> _Task description_
Copy out every line of the listing in which "Debye" appears.

> _Extracted material_
| Formula | Space group | Case | Theory | Remark | Result |
|---|---|---|---|---|---|
| Ni2PdSi | P21 | - | ML-r2SCAN+rVV10 | - | bulk modulus B 217 GPa |
| SbSnInTe | P6₃mc | - | ML-DFT-HSE06 | - | estimated energy band gap 0.3 eV |
| interface of In₀.₅₆₂₅Al₀.₄₃₇₅As₀.₈₇₅P₀.₁₂₅ with In₀.₂₅Al₀.₃₇₅Ga₀.₃₇₅As on a (110) InP substrate | - | - | ML-HSE06 with spin–orbit coupling | this method failed a lab check | hole barrier from In₀.₅₆₂₅Al₀.₄₃₇₅As₀.₈₇₅P₀.₁₂₅ into In₀.₂₅Al₀.₃₇₅Ga₀.₃₇₅As -0.2 eV |
| TcSeO₄(001) | P2₁ | from the bulk band edges | ML-DFT-HSE06 | - | ionisation energy 7.6 eV |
LiCd2InSe2S2 in Pmc21, orthorhombic / ML-r2SCAN+rVV10 / Debye temperature of the mean phonon frequency: 338 K
HgSnAl in P3m1, trigonal / ML-r2SCAN+rVV10 / Debye temperature of the mean phonon frequency: 231 K
Ag2CdGeTe4 in P-42m / ML-r2SCAN+rVV10 / Debye temperature of the mean phonon frequency: 204 K
Mo3In8 in C2/m, monoclinic / ML-r²SCAN / Debye temperature of the mean phonon frequency: 255 K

> _Task result_
LiCd2InSe2S2 in Pmc21, orthorhombic / ML-r2SCAN+rVV10 / Debye temperature of the mean phonon frequency: 338 K
HgSnAl in P3m1, trigonal / ML-r2SCAN+rVV10 / Debye temperature of the mean phonon frequency: 231 K
Ag2CdGeTe4 in P-42m / ML-r2SCAN+rVV10 / Debye temperature of the mean phonon frequency: 204 K
Mo3In8 in C2/m, monoclinic / ML-r²SCAN / Debye temperature of the mean phonon frequency: 255 K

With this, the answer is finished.